### ASSIGNED TASK
Among the entries below, one stretch runs from the line that contains "Sb -6.286 -1.072 -0.913" through the line that contains "Sb -13.798 -9.756 -11.543". Repeat that stretch exactly, ends included, and only that.

### INPUT DATA
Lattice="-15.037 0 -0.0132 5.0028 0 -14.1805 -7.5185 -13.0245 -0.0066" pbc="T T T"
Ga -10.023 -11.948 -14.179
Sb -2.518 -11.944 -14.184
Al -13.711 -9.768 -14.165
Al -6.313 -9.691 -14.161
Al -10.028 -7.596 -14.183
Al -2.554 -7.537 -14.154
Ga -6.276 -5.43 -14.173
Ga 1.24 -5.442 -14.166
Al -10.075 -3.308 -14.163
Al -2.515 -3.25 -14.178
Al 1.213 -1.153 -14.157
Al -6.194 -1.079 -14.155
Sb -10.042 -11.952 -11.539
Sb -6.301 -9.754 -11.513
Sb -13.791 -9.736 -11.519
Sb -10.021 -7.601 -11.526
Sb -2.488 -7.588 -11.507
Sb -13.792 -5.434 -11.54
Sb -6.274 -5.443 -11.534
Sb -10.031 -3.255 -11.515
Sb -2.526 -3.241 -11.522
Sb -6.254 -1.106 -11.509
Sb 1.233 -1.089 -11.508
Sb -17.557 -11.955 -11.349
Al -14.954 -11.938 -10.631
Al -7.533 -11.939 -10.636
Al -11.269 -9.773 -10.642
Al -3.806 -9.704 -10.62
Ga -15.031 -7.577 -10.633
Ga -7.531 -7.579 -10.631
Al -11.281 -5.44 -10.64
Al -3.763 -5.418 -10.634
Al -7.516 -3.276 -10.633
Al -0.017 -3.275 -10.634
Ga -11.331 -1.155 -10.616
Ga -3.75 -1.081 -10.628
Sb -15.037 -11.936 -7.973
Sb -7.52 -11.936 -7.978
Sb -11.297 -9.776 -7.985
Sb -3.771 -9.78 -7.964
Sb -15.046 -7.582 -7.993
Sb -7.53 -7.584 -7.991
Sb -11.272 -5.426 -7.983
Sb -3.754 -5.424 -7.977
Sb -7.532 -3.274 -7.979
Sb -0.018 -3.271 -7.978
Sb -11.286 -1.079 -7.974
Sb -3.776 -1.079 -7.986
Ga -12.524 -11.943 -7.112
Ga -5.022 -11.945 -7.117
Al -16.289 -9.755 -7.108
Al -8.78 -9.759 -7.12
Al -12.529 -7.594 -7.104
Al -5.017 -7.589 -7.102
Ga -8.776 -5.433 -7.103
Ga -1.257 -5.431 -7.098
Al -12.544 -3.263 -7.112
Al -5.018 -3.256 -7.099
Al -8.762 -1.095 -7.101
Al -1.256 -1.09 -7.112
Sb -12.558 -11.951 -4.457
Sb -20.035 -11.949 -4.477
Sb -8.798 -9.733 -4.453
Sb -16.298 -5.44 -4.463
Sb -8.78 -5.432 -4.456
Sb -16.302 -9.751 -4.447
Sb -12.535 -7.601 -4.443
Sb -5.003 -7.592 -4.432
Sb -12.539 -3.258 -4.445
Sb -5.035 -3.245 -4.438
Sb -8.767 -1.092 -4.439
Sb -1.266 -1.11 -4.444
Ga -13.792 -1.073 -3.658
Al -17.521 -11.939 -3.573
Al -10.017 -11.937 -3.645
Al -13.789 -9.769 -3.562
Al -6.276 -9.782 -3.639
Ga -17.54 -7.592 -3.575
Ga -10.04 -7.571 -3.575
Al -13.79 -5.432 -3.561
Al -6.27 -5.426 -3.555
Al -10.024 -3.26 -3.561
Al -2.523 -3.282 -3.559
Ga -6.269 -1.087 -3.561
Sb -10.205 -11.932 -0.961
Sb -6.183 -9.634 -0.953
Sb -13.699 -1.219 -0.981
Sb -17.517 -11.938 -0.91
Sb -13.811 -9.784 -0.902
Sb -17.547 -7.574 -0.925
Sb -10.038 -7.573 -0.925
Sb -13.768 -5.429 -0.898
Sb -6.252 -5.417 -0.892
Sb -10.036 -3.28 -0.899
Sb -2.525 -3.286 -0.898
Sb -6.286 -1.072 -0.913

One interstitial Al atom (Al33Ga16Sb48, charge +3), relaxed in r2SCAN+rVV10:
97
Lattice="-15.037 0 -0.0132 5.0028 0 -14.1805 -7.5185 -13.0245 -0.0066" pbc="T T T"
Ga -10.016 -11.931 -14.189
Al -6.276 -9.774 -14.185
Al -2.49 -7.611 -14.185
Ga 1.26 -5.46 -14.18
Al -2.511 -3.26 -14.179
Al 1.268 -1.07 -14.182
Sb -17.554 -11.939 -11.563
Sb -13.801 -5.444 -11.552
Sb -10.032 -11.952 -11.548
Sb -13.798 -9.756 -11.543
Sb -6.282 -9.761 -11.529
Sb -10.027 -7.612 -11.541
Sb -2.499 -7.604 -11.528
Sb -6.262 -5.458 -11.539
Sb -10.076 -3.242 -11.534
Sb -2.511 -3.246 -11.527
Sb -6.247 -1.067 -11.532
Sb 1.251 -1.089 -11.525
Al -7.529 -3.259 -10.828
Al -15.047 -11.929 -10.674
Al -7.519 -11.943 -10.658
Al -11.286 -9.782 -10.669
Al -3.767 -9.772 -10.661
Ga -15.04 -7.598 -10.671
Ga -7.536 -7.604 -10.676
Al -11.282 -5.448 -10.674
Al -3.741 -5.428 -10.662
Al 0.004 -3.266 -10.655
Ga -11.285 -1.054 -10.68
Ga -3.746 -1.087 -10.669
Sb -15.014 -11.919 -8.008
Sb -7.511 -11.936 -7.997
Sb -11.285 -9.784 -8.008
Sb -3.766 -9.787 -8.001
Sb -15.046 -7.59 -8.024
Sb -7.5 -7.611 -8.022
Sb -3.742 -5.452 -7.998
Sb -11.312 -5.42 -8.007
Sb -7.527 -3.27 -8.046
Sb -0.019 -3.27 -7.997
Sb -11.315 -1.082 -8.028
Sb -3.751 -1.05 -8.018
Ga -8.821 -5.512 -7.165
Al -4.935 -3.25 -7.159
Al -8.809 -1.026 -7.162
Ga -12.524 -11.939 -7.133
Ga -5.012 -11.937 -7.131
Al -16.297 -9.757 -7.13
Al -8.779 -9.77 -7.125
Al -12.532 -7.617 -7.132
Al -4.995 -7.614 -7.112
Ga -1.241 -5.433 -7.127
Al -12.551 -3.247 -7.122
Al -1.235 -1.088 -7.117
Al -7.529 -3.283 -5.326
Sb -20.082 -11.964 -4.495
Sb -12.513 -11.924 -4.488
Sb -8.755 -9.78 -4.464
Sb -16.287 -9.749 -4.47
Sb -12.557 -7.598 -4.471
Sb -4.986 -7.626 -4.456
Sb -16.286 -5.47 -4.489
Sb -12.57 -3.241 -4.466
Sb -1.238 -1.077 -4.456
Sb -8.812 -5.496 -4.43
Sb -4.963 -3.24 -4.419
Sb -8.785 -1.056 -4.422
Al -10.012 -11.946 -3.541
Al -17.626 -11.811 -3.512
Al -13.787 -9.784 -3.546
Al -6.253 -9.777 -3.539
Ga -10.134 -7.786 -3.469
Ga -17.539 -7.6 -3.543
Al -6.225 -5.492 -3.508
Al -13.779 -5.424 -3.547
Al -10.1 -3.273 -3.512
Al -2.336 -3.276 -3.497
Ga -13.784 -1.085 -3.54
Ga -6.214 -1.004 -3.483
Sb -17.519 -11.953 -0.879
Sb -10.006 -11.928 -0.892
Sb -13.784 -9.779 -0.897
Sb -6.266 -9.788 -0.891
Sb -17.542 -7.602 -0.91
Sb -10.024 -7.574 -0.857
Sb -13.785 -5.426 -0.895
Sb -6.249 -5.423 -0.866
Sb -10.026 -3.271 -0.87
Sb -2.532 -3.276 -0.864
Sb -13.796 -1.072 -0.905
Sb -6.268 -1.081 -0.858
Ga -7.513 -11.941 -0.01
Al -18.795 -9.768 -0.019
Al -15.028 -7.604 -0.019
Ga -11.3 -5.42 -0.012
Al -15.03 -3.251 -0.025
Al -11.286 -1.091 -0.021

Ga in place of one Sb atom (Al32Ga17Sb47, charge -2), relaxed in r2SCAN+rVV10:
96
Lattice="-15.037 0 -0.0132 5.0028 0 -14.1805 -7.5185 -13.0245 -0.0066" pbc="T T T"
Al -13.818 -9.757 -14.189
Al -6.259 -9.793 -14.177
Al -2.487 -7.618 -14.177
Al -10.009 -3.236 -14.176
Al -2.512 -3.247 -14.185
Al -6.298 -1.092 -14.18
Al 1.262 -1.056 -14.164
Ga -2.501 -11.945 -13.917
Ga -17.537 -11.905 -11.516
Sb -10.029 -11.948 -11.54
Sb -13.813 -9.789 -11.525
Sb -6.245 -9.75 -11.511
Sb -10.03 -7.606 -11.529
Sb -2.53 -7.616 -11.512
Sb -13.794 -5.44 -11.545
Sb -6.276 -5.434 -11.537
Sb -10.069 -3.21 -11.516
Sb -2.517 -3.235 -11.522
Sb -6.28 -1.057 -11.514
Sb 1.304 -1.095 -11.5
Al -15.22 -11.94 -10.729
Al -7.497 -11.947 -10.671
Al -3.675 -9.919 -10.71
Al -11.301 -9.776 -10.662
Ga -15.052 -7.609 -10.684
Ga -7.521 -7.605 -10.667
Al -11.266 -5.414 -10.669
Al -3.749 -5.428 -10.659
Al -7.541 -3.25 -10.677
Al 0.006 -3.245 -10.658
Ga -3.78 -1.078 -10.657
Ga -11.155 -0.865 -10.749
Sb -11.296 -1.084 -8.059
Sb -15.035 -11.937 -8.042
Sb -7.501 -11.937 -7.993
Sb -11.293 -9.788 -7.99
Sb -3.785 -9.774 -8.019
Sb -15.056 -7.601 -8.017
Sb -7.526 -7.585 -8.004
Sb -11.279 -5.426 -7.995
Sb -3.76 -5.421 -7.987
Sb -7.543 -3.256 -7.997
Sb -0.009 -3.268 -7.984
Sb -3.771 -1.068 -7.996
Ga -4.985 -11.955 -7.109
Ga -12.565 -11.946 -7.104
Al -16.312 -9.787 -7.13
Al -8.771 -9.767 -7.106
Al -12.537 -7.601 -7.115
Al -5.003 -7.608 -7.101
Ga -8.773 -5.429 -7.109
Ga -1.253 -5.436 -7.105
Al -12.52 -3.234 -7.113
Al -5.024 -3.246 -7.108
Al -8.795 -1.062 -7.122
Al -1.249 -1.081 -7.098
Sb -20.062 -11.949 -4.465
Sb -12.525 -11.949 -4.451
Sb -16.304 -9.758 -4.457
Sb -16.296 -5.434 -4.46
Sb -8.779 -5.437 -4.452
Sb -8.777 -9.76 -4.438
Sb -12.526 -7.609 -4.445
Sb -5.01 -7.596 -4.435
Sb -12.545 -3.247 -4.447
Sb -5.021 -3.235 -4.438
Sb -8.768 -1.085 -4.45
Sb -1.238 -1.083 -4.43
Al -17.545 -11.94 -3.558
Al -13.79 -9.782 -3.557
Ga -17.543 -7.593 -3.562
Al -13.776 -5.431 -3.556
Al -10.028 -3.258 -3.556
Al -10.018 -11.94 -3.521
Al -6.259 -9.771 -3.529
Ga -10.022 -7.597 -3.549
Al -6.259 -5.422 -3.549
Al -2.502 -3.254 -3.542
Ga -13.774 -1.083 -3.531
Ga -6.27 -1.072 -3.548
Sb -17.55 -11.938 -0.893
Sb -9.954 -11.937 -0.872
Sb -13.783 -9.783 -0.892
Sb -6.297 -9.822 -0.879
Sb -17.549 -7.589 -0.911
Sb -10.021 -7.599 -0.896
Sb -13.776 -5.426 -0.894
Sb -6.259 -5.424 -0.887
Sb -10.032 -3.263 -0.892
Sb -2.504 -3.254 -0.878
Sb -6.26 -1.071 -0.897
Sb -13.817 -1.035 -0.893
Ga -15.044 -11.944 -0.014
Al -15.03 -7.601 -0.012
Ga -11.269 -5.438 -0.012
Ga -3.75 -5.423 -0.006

### ANSWER TO THIS EXERCISE
Sb -6.286 -1.072 -0.913

One interstitial Al atom (Al33Ga16Sb48, charge +3), relaxed in r2SCAN+rVV10:
97
Lattice="-15.037 0 -0.0132 5.0028 0 -14.1805 -7.5185 -13.0245 -0.0066" pbc="T T T"
Ga -10.016 -11.931 -14.189
Al -6.276 -9.774 -14.185
Al -2.49 -7.611 -14.185
Ga 1.26 -5.46 -14.18
Al -2.511 -3.26 -14.179
Al 1.268 -1.07 -14.182
Sb -17.554 -11.939 -11.563
Sb -13.801 -5.444 -11.552
Sb -10.032 -11.952 -11.548
Sb -13.798 -9.756 -11.543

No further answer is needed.